EXERCISE PROMPT: Everything in the listing below must be set down again exactly.
DATA PROVIDED: Begin
crystal & case & method & remark & C_Q (e²qQ/h) of ⁷¹Ga [MHz] \\
\hline
amorphous InGaZnO4 quenched at 3 K/ps & Ga atom (bonded to 6 O at 1.95 to 2.05 Å), pristine, quenched model 5 & LAK on r2SCAN geometries & such values missed their lab check; a learned potential made the glass; the sign means little, as η is near 1 & -7.5 \\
DATA PROVIDED: End
ANSWER SPACE:
crystal & case & method & remark & C_Q (e²qQ/h) of ⁷¹Ga [MHz] \\
\hline
amorphous InGaZnO4 quenched at 3 K/ps & Ga atom (bonded to 6 O at 1.95 to 2.05 Å), pristine, quenched model 5 & LAK on r2SCAN geometries & such values missed their lab check; a learned potential made the glass; the sign means little, as η is near 1 & -7.5 \\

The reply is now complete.